What the exercise asks
Each line from the opening of the listing below through the line that contains "A: The hole Schottky barrier is 0.61 eV." is to be output exactly as written.

Entries provided
A fitted model's guesses for known or invented materials (not calculations).

Q: What does ML-r²SCAN with HSE06 band edges give for a ScIr2/Si(111) Schottky junction (remark: this method failed a lab check)?
A: The hole Schottky barrier is 0.61 eV.

Q: What does ML-r²SCAN with HSE06 band edges give for a W5Si3/InGaP2(001) Schottky junction (remark: this method failed a lab check)?
A: The hole Schottky barrier is 0.92 eV.

Q: What does ML-r²SCAN with HSE06 band edges give for Mo on GaN(0001) (remark: this method failed a lab check)?
A: The hole Schottky barrier is 2.33 eV.

Q: What does ML-r²SCAN with HSE06 band edges give for a TiSi/diamond(110) Schottky junction (remark: this method failed a lab check)?
A: The hole Schottky barrier is 1.06 eV.

Task: estimate the ML-r²SCAN with HSE06 band edges result for NiZn on Si(110) (remark: this method failed a lab check).
Answer: hole Schottky barrier 0.63 eV

Task: estimate the ML-r²SCAN with HSE06 band edges result for a CrB/c-BN(001) Schottky junction (remark: this method failed a lab check).
Answer: hole Schottky barrier 2.82 eV

Q: What does ML-r²SCAN with HSE06 band edges give for a ScZn/Ge(001) Schottky junction (remark: this method failed a lab check)?
A: The hole Schottky barrier is 0.37 eV.

Q: What does ML-r²SCAN with HSE06 band edges give for a BaSi/CdS(10-10) Schottky junction (remark: this method failed a lab check)?
A: The hole Schottky barrier is 2.27 eV.

Q: What does ML-r²SCAN with HSE06 band edges give for a RhAs/GaN(10-10) Schottky junction (remark: this method failed a lab check)?
A: The hole Schottky barrier is 2.05 eV.

Task: estimate the ML-r²SCAN with HSE06 band edges result for a ScZn12/Si(001) Schottky junction, with Au segregation (remark: this method failed a lab check).
Answer: hole Schottky barrier 0.75 eV

Task: estimate the ML-r²SCAN with HSE06 band edges result for a PtGa2/GaN(10-10) Schottky junction (remark: this method failed a lab check).
Answer: hole Schottky barrier 1.98 eV

Q: What does ML-r²SCAN with HSE06 band edges give for a LaS/AlGaAs2(110) Schottky junction (remark: this method failed a lab check)?
A: The hole Schottky barrier is 0.67 eV.

Q: What does ML-r²SCAN with HSE06 band edges give for a ScZn12/F-terminated diamond(111) Schottky junction (remark: this method failed a lab check)?
A: The hole Schottky barrier is 4.58 eV.

Task: estimate the ML-r²SCAN with HSE06 band edges result for a Zr2Pd/6H-SiC(000-1) Schottky junction (remark: this method failed a lab check).
Answer: hole Schottky barrier 1.99 eV

Task: estimate the ML-r²SCAN with HSE06 band edges result for a ScRh/diamond(111) Schottky junction (remark: this method failed a lab check).
Answer: hole Schottky barrier 1.26 eV

Q: What does ML-r²SCAN with HSE06 band edges give for Zr3Cu4Si2 on CdTe(001) (remark: this method failed a lab check)?
A: The hole Schottky barrier is 0.87 eV.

Result
A fitted model's guesses for known or invented materials (not calculations).

Q: What does ML-r²SCAN with HSE06 band edges give for a ScIr2/Si(111) Schottky junction (remark: this method failed a lab check)?
A: The hole Schottky barrier is 0.61 eV.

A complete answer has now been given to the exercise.